# WHAT IS EXPECTED
After locating the line with "tetragonal (P42/nmc) Hf0.5Zr0.5O2" in the data that follows, return it and every later line exactly, up to and including the line with "indium gallium oxide".
======== INFORMATION SHOWN
Computed values

cubic zirconium nitride in Fm3̄m, self-supporting film (orientation (100), thickness 1.83 nm), 8-atomic-layer-thick film / PBEsol + non-self-consistent spin-orbit coupling on rescaled r2SCAN geometries / density of states at the Fermi level 0.310 states/(eV atom)
gas-phase dissociative ionization e⁻ + GaBr3(NCMe) → GaBr2(NCMe) + Br⁺ + 2 e⁻, NCMe: acetonitrile / PBE0-D3(BJ)//ωB97X-D3(BJ) (remark: not checked against measurements) / 0 K thermochemical threshold energy 15.48 eV
dissociative ionization of gas-phase CFBr₂ by electron impact to give CBr₂⁺ + F + 2e⁻ / CCSD(T)//ωB97X-D3(BJ) (remark: not checked against measurements) / 0 K thermochemical threshold energy 12.96 eV
one Cd atom on free-standing graphene with a divacancy whose 4 rim atoms are replaced by N / r2SCAN+rVV10 (remark: this method missed its lab check) / depth of the deepest binding site below the free-atom energy (positive if bound) 2.09 eV / penetration transition-state energy vs. free atom -1.37 eV / lowest-energy-site energy with respect to bulk cadmium -0.77 eV / energy at the through-sheet saddle point with respect to bulk cadmium -0.04 eV / relative energy of the deepest site (zero: adatom on pristine sheet) -1.92 eV / energy change from an adatom on the pristine sheet to the transition state for crossing the sheet -1.20 eV
tetragonal KNbO₃(001) film (space group P4mm) between two short-circuited NiO₂-terminated LaNiO₃(001) electrodes, monodomain ferroelectric of 17 cation planes with KO terminations, cubic-perovskite-type LaNiO₃ epitaxially strained to it, atomically sharp interfaces / spin-polarized r2SCAN+rVV10 on geometries relaxed without spin (remark: the same calculation in HSE06 missed its lab check; sensitive to spin; carriers spilled into the film in r2SCAN+rVV10, so barriers and fields reflect a pinned band edge, not the interface) / electron SBH at the interface on the tail side of the polarization vector 2.08 eV / electron barrier Φe at the interface with positive bound polarization charge 1.68 eV / hole Schottky barrier height with polarization pointing away from the interface -0.11 eV / Schottky barrier for holes ΦBp (P toward the contact) 0.30 eV
amorphous InGaZnO₄ generated with a cooling rate of 3 K/ps, Zn atom (bonded to 4 O; 2.47 Å from the defect) at interstitial H (charge -1; as a hydroxyl; nearest metals Ga at 2.4 Å, Zn at 2.5 Å, Ga at 2.5 Å, Zn at 2.7 Å and Zn at 2.8 Å) / HSE06 on r2SCAN geometries (remark: such values missed their lab check; a learned potential made the glass; it may ionize in a larger cell; metals trap two of the electrons, and in HSE06 such forms are almost never as stable as charge +1; includes a lasting rearrangement of the glass) / ⁶⁷Zn quadrupolar coupling constant C_Q 24.8 MHz
Br-substituted rutile TiO₂(110) (initially bare, 0.9 O/nm² replaced, 2 Br per O), 1.15 nm² surface cell / HSE06//r2SCAN+rVV10 (remark: a rebuilt layer, which a real surface needn't reach; sensitive to the slab's thickness) / valence band edge of the top half of the slab, referenced to the vacuum level -8.35 eV / conduction band minimum of the slab's upper half relative to vacuum -5.19 eV
the reactant complex of the gas-phase reaction Hf(CH3O)3Cp + HOSiH2OSiH2OH → Hf(OSiH2OSiH2OH)(CH3O)2Cp + CH3OH, singlet; second reactant: a molecular model of a pair of neighbouring silanols; surface modeled: silica / ωB97X-D3(BJ) / d(Hf–O) for the bond broken by the reaction 1.95 Å / Mayer bond order for the hafnium–oxygen bond that undergoes cleavage in the reaction 1.04 / d(H–O) for the bond broken by the reaction 0.97 Å / Mayer bond order for the hydrogen–oxygen bond that undergoes cleavage in the reaction 0.91 / Hf–O separation for the bond created by the reaction 2.24 Å / Mayer bond index of the Hf-O bond that the reaction creates 0.35
reaction Al(CH3CH(CH2)CH3)2(N(CH3)2)* → Al(CH3CH(CH2)CH3)2* + N(CH3)2* on Al-terminated Al3Ti(110) / optB88-vdW//rev-vdW-DF2 (remark: the same calculation in rev-vdW-DF2 missed its lab check) / activation barrier relative to the adsorbed reactant 0.86 eV / apparent activation barrier, referenced to the gas-phase reactant -1.10 eV
superlattice of alternating (110) layers of rock-salt MgO and BeO, 3 and 1 cation planes in turn, stress-free, space group Pm, pseudocubic axes a ≤ b, single domain at 0 K and fixed strain / LDA (remark: not checked against measurements; r2SCAN+rVV10 misses the rise in permittivity seen in real (Be,Mg)O films) / lowest principal static dielectric constant 8.06 / intermediate principal value of the static permittivity tensor 8.60 / static dielectric constant κ along the highest-permittivity principal axis 10.5
adsorbed atomic B on Si-terminated IrSi(011) (cell with b < a < c) / rev-vdW-DF2 / sum of net atomic Bader charges over the adsorbate 0.05 e / change in work function due to adsorption of one adsorbate per 1.57 nm² -0.02 eV / maximum harmonic vibrational wavenumber of the adsorbate 542 cm-1
tetragonal (P42/nmc) Hf0.5Zr0.5O2 with Y on 6.25% of the cation sites, compensating vacancies on 1.56% of the O sites and uncompensated vacancies on 1.56% of the O sites, stress-free, one quasi-random Hf15Zr15Y2O62 cell / HSE06 (remark: not checked against measurements) / average high-frequency dielectric constant ε∞ 4.69
gallium zinc oxide (amorphous, 5 Ga per 1 Zn), O atom (bonded to 3 Ga at 1.82 to 2.22 Å), defect-free, melt-quenched sample 1 / r2SCAN with semicore states (remark: such values missed their lab check; a learned potential made the glass) / ¹⁷O QCC (C_Q) 5.29 MHz
indium gallium oxide (amorphous, 3 In per 1 Ga), In atom (neighbours O at 2.04, 2.06, 2.07 and 2.07 Å; nearest metal In at 3.42 Å; 2.53 Å from the defect) at an O vacancy (charge +1; the missing O was bonded to 2 In and 1 Ga; nearest metals Ga at 1.8 Å, In at 2.5 Å, In at 2.6 Å, Ga at 2.9 Å and In at 3.6 Å) / r²SCAN (remark: a learned potential made the glass; it may ionize in a larger cell; this form is never the stable one in HSE06) / site-projected s spin magnetisation (PAW sphere) 0.004 electrons / l = 1 projected spin population in the atom's PAW augmentation sphere 0.003 electrons / d-projected spin population within the atomic PAW sphere 0.004 electrons
am-Ga₂O₃, Ga atom (neighbours O at 1.86, 1.88, 1.88 and 1.90 Å; nearest metal Ga at 2.89 Å; 4.12 Å from the defect) at an O vacancy holding one H (charge 0; as H on metal; the missing O was bonded to 2 Ga; nearest metals Ga at 1.2 Å, Ga at 2.2 Å, Ga at 3.2 Å, Ga at 3.5 Å and Ga at 3.5 Å) / r²SCAN (remark: not checked against measurements; a learned potential made the glass; this method's Ga and In couplings were 30 to 70% too small in two measured radicals; the isotropic part lacks core polarization; this form is never the stable one in HSE06) / isotropic ⁶⁹Ga hyperfine interaction A_iso 100 MHz / gallium-69 principal hyperfine value of least magnitude 97.0 MHz / ⁶⁹Ga HFC tensor principal value of intermediate magnitude 97.0 MHz / largest-magnitude principal component of the gallium-69 hyperfine interaction 106 MHz
a Si dangling bond (backed by one Ge, one O and one Si) near the interface of HfO2/SiO2 on Si0.75Ge0.25(001) strained to Si, 0.6 Å into the Si0.75Ge0.25 from interface 1, the upper (001) face of Si0.75Ge0.25 against SiO2, total charge 0, reaction: Si-H + H2O → Si-OH + H2 / r2SCAN + transition-state theory with a kT/h prefactor (remark: one path at one site in one model; not checked against measurements) / log10 of the ZPE-corrected forward rate constant in s⁻¹ at 125 °C -29.4 / log10 of the ZPE-corrected forward rate constant in s⁻¹ at 400 °C -11.9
================
# THE ANSWER
tetragonal (P42/nmc) Hf0.5Zr0.5O2 with Y on 6.25% of the cation sites, compensating vacancies on 1.56% of the O sites and uncompensated vacancies on 1.56% of the O sites, stress-free, one quasi-random Hf15Zr15Y2O62 cell / HSE06 (remark: not checked against measurements) / average high-frequency dielectric constant ε∞ 4.69
gallium zinc oxide (amorphous, 5 Ga per 1 Zn), O atom (bonded to 3 Ga at 1.82 to 2.22 Å), defect-free, melt-quenched sample 1 / r2SCAN with semicore states (remark: such values missed their lab check; a learned potential made the glass) / ¹⁷O QCC (C_Q) 5.29 MHz
indium gallium oxide (amorphous, 3 In per 1 Ga), In atom (neighbours O at 2.04, 2.06, 2.07 and 2.07 Å; nearest metal In at 3.42 Å; 2.53 Å from the defect) at an O vacancy (charge +1; the missing O was bonded to 2 In and 1 Ga; nearest metals Ga at 1.8 Å, In at 2.5 Å, In at 2.6 Å, Ga at 2.9 Å and In at 3.6 Å) / r²SCAN (remark: a learned potential made the glass; it may ionize in a larger cell; this form is never the stable one in HSE06) / site-projected s spin magnetisation (PAW sphere) 0.004 electrons / l = 1 projected spin population in the atom's PAW augmentation sphere 0.003 electrons / d-projected spin population within the atomic PAW sphere 0.004 electrons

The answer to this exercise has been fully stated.